■ What the exercise asks ■
Find the word "monoselenide" in the data. Return every line where it appears.

• • • • •

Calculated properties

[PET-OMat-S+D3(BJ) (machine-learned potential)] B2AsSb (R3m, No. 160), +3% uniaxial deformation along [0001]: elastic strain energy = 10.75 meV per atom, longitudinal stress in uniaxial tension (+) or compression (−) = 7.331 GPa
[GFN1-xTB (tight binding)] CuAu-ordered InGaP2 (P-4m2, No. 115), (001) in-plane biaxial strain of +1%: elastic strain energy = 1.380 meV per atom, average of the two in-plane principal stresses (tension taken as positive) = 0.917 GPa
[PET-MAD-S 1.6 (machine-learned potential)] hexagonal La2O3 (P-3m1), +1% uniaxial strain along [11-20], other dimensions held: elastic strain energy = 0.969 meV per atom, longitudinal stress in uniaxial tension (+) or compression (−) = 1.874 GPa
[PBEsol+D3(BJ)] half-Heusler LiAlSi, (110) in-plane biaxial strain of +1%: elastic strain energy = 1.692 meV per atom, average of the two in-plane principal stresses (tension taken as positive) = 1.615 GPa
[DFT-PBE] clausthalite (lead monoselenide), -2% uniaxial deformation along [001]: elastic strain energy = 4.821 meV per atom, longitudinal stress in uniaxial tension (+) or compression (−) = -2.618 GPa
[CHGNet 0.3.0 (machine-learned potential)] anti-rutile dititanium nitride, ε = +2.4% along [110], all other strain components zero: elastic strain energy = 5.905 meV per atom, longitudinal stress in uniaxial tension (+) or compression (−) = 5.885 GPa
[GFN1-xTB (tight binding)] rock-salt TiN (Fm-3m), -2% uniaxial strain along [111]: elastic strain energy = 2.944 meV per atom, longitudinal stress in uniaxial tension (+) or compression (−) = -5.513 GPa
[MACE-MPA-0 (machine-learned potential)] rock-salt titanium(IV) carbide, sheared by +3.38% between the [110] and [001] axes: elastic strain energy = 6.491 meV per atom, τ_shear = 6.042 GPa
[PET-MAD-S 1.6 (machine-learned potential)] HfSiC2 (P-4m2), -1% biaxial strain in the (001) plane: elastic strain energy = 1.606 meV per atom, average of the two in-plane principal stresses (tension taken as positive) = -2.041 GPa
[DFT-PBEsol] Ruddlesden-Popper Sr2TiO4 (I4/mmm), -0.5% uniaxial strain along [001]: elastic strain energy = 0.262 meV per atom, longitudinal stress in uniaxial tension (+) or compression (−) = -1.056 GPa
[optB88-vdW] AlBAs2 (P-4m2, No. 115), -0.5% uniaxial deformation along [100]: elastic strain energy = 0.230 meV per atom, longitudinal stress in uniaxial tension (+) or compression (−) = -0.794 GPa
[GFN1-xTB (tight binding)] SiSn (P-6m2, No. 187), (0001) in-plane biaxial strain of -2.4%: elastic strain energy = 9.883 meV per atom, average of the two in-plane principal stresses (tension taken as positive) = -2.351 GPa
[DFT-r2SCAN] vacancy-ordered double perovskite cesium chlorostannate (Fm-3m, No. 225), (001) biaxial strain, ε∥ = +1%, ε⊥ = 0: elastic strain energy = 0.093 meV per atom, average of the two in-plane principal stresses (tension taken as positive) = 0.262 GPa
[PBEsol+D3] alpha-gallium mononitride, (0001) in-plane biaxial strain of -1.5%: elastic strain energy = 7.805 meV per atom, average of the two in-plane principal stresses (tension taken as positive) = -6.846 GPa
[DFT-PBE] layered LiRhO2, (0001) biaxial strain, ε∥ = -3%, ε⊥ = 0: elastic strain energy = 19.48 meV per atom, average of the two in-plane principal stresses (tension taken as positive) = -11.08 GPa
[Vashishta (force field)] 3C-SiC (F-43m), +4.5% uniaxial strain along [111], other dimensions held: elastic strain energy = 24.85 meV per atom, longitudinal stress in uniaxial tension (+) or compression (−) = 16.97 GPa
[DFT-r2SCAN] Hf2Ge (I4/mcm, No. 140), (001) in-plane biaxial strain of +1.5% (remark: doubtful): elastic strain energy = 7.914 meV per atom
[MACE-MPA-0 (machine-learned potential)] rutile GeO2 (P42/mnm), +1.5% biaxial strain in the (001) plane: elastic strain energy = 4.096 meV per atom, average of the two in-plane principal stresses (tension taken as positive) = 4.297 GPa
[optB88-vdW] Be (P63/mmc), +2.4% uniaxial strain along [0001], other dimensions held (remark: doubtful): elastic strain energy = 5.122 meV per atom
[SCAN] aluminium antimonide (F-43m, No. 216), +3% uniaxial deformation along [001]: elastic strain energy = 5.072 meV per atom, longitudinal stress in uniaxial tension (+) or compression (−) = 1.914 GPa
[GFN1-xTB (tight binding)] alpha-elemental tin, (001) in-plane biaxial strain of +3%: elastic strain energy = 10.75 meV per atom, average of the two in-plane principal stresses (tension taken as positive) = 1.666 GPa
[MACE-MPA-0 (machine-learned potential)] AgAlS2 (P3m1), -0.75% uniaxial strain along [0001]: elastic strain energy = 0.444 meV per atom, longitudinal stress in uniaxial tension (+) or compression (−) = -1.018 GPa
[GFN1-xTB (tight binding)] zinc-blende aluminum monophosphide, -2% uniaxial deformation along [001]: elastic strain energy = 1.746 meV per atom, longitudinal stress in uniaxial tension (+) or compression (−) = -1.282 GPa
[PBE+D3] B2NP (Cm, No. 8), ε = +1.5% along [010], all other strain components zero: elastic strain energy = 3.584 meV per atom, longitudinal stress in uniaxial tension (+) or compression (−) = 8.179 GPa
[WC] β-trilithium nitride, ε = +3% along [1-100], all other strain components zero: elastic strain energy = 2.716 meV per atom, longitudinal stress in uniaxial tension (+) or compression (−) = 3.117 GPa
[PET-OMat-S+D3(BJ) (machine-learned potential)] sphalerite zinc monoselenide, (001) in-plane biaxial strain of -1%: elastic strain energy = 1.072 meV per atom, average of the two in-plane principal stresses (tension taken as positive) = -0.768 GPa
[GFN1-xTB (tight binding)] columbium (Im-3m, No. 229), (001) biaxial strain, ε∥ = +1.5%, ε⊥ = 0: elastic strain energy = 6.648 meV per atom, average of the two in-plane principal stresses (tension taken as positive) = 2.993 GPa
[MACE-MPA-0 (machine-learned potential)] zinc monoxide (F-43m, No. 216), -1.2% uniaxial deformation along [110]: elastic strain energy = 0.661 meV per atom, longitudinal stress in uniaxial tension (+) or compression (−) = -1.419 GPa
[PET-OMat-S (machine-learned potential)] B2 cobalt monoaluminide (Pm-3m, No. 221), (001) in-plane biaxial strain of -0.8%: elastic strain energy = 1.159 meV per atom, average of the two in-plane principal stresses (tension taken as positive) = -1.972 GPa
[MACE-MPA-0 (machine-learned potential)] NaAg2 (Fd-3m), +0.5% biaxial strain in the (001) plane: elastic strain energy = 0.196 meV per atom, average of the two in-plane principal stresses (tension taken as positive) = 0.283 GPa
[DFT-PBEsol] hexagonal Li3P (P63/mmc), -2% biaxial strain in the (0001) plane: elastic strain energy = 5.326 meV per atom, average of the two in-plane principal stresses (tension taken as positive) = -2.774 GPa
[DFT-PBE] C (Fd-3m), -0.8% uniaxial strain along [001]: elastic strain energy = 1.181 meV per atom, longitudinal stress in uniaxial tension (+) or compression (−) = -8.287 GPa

• • • • •

■ Result of this task ■
[DFT-PBE] clausthalite (lead monoselenide), -2% uniaxial deformation along [001]: elastic strain energy = 4.821 meV per atom, longitudinal stress in uniaxial tension (+) or compression (−) = -2.618 GPa
[PET-OMat-S+D3(BJ) (machine-learned potential)] sphalerite zinc monoselenide, (001) in-plane biaxial strain of -1%: elastic strain energy = 1.072 meV per atom, average of the two in-plane principal stresses (tension taken as positive) = -0.768 GPa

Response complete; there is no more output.